**What needs to be done:** Please repeat the listing exactly, starting at its first line and stopping after the line that contains "Task: estimate the WC".

**Input for this task:**
....
Task: estimate the DFT-PBE result for the (010) surface of SiGe (space group Pmm2) (5.9 Å film, hydrogen-capped).
Answer: surface energy relative to the bulk and H2 molecules 0.224 J/m²

Q: What does DFT-PBEsol give for a (11-20) slab of GeSn (space group P3m1, #156) (6.5 Å film, hydrogen-capped)?
A: The surface energy relative to the bulk and H2 molecules is 0.326 J/m².

Task: estimate the WC result for a (11-20) slab of wurtzite carborundum (4.6 Å film, hydrogen-capped) (remark: doubtful: it includes the strain energy of another functional's geometry).
Answer: surface energy relative to the bulk and H2 molecules -0.037 J/m²

Q: What does optB88-vdW give for a (111) slab of C (carbon) (space group Fd-3m, #227) (12.3 Å film, hydrogen-capped) (remark: doubtful: it includes the strain energy of another functional's geometry)?
A: The surface energy relative to the bulk and H2 molecules is -0.645 J/m².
....
**The completed task:**
Task: estimate the DFT-PBE result for the (010) surface of SiGe (space group Pmm2) (5.9 Å film, hydrogen-capped).
Answer: surface energy relative to the bulk and H2 molecules 0.224 J/m²

Q: What does DFT-PBEsol give for a (11-20) slab of GeSn (space group P3m1, #156) (6.5 Å film, hydrogen-capped)?
A: The surface energy relative to the bulk and H2 molecules is 0.326 J/m².

Task: estimate the WC result for a (11-20) slab of wurtzite carborundum (4.6 Å film, hydrogen-capped) (remark: doubtful: it includes the strain energy of another functional's geometry).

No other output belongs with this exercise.